[Your task] How many lines in this data contain the string "cubic"? Reply with the number only.

[Provided information]
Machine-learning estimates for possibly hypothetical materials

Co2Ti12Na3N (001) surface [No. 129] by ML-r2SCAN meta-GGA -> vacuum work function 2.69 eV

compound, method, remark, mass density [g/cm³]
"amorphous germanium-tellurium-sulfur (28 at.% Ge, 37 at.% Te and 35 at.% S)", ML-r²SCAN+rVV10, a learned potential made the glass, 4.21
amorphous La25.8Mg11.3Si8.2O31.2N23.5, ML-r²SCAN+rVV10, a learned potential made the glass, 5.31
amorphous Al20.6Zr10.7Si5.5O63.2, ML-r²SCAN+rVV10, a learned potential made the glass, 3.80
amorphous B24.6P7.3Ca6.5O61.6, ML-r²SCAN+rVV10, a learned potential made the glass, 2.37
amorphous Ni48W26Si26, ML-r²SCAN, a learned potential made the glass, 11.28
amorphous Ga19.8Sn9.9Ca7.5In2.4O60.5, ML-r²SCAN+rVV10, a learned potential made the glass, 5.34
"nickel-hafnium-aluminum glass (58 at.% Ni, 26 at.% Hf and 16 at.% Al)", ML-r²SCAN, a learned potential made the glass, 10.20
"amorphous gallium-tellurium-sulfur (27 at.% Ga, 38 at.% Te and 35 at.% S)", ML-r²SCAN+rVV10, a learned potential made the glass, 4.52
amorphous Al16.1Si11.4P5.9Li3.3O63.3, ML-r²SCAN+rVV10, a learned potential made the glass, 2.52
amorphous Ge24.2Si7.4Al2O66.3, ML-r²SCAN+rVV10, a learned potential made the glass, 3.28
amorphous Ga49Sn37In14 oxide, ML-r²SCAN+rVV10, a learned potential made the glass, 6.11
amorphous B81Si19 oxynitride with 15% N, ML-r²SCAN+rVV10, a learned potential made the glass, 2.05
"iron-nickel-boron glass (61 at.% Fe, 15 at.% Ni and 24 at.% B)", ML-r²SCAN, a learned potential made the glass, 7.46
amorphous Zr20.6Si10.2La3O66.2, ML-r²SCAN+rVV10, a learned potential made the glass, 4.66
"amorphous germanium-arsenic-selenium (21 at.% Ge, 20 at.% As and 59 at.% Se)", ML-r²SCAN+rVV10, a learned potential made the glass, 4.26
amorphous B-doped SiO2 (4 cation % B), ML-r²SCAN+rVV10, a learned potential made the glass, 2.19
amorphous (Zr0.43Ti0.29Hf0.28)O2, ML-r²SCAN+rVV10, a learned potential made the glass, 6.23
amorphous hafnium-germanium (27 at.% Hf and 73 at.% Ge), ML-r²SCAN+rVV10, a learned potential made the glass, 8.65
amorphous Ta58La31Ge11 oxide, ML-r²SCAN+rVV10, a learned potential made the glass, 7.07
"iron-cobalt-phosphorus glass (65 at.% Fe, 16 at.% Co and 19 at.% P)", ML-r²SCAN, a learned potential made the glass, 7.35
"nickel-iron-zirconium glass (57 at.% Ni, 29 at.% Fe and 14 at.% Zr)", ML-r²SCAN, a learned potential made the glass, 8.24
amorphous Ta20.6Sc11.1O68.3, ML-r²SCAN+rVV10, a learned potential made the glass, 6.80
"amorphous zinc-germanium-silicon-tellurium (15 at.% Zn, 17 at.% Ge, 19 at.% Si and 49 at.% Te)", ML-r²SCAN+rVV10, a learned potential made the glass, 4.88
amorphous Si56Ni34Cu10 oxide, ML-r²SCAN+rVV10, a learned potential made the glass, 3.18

--

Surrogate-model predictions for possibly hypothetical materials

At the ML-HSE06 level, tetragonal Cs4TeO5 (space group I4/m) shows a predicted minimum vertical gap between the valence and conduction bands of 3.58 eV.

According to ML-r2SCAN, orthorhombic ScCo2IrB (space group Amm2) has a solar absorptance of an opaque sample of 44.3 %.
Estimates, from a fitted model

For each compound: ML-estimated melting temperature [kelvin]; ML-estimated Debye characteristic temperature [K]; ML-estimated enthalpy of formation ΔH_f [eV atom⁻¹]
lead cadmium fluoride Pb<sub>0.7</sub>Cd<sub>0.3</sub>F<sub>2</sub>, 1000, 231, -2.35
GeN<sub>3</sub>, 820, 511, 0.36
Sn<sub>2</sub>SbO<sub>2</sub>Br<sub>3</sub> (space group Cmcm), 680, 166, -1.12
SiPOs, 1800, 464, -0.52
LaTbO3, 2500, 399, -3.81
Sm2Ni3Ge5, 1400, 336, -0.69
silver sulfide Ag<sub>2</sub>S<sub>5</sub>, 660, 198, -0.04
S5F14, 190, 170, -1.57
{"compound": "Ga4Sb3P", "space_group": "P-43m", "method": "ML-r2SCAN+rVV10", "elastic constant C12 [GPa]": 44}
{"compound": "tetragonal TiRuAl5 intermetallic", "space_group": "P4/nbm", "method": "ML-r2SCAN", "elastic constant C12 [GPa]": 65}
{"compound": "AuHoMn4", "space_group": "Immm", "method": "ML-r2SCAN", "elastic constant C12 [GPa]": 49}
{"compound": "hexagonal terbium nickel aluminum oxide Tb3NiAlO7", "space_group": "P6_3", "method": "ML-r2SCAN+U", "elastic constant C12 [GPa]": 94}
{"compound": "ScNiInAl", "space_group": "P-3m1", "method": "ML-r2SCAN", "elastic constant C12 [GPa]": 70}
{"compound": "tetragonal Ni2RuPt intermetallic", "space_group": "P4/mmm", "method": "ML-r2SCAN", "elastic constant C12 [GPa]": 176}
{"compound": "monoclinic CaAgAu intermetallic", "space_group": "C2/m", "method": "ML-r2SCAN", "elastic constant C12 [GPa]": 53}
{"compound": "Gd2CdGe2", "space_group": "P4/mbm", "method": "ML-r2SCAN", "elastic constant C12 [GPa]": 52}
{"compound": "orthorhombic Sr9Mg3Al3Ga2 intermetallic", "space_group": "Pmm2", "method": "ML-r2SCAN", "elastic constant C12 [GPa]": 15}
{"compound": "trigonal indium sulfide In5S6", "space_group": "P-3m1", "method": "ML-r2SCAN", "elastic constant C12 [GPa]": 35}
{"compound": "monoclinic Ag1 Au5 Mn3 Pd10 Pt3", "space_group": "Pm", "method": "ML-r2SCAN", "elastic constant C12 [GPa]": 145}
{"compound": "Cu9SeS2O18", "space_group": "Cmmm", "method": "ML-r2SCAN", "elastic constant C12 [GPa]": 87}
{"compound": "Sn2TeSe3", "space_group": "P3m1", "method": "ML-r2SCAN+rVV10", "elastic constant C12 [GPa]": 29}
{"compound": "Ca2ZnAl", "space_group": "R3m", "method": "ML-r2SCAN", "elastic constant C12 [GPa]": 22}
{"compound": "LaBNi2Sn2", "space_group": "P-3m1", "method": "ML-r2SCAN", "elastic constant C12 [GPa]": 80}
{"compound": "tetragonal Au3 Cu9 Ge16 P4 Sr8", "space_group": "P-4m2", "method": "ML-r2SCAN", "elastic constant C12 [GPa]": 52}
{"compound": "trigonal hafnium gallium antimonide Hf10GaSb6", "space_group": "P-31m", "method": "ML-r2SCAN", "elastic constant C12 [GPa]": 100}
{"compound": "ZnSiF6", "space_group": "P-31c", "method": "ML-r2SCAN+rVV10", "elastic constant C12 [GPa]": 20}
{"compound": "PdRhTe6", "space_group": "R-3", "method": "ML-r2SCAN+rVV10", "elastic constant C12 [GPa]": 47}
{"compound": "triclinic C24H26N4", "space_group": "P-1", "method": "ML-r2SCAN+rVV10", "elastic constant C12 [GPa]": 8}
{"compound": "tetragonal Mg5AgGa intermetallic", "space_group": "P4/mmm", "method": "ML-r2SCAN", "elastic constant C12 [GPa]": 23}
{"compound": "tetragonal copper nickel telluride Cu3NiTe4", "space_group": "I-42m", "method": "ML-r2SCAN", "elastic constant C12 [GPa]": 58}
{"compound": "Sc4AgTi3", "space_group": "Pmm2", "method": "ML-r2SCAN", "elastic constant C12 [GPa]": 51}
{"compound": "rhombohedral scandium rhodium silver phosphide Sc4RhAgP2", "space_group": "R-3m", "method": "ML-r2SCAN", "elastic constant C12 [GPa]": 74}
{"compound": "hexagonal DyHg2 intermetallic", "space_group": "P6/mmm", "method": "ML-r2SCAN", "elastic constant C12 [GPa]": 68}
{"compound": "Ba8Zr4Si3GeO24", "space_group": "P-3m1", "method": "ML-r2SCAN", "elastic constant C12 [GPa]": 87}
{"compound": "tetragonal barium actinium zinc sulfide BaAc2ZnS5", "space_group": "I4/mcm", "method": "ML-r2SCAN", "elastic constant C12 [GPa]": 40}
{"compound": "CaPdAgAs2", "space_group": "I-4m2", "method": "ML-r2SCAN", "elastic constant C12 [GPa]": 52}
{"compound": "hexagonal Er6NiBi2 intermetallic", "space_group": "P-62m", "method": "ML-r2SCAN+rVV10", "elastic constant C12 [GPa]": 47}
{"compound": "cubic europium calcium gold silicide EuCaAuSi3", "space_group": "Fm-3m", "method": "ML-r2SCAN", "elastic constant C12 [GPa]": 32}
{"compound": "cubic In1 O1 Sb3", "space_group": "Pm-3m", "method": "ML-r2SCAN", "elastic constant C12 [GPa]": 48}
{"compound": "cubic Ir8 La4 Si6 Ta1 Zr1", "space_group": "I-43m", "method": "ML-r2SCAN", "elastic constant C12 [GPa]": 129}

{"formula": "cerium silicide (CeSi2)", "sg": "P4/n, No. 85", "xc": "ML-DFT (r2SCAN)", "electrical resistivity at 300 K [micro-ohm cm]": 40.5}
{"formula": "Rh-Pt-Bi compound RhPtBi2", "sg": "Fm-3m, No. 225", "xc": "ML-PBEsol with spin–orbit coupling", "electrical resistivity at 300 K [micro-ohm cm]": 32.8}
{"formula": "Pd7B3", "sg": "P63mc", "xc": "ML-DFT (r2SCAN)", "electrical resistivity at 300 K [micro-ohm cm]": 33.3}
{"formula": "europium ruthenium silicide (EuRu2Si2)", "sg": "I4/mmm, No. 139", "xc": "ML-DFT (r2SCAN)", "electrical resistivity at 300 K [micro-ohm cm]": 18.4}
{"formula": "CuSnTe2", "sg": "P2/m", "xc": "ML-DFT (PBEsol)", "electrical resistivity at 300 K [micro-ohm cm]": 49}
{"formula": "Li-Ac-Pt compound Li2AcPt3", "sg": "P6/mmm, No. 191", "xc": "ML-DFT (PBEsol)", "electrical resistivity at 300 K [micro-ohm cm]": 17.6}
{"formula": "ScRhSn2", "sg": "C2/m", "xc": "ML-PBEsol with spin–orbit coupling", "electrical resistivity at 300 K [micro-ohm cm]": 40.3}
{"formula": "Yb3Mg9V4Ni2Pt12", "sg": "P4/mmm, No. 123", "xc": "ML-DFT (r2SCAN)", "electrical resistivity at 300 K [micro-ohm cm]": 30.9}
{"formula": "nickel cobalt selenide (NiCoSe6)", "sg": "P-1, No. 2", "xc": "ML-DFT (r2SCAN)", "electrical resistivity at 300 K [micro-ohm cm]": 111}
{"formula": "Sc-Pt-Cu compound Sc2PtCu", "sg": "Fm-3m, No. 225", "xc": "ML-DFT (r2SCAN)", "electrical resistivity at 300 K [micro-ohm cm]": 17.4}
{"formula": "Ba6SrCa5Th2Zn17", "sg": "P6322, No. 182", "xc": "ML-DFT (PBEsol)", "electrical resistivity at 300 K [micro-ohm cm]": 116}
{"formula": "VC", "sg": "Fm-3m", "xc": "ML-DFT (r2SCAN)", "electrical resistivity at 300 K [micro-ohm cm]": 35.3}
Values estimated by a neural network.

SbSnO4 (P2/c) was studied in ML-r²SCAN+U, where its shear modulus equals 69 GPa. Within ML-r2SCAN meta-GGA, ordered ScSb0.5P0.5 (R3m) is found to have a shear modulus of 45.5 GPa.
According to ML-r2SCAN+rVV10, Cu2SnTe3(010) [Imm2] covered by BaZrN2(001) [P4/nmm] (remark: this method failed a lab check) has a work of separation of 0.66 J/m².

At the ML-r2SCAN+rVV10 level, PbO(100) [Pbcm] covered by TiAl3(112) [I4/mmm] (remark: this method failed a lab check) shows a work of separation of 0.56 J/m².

[Worked solution] 3